Exercise goal. Work out how many lines in the data below contain "Immm", and state that count with nothing added.

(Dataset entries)

..........

DFT results

formula & space group & theory & reflectance dip wavelength [nm] & minimum reflectance of the dip [%] \\
\hline
Ga$_{2}$RuSc$_{6}$ & P$\bar{6}$2m & r²SCAN & 530 & 40 \\
DyRhGe & Pnma & r²SCAN & 650 & 42 \\
Zn$_{11}$Zr$_{3}$ & Immm & r²SCAN & 430 & 43 \\
Ge$_{2}$Rh$_{2}$Sr & I4/mmm & r²SCAN & 550 & 42 \\
Ba$_{2}$CuGe$_{2}$Si & Fmmm & r²SCAN & 450 & 39 \\
Pt3AuSn6 & R-3m & r²SCAN & 630 & 58 \\
Mg$_{2}$Sb & C2/m & r²SCAN & 520 & 42 \\
GeLa$_{4}$PSe$_{2}$ & P2/m & r2SCAN+rVV10 & 580 & 25 \\
NSbTi$_{2}$ & P6$_{3}$/mmc & r²SCAN & 510 & 49 \\
CoPtTi$_{2}$ & P4/mmm & r²SCAN & 480 & 47 \\
AlAuCuZr & P6$_{3}$mc & r²SCAN & 650 & 47 \\
YMgPt2Al2 & P-3m1 & r²SCAN & 480 & 36 \\
B2 HfRu & - & r²SCAN & 430 & 45 \\
AgAlGa$_{2}$Y & I$\bar{4}$m2 & r²SCAN & 410 & 48 \\
Mn$_{3}$Ta$_{2}$Ti$_{3}$ & Immm & r²SCAN & 460 & 47 \\
NdNi2Si2 & I4/mmm & r²SCAN & 540 & 32 \\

..........

Task solution. 2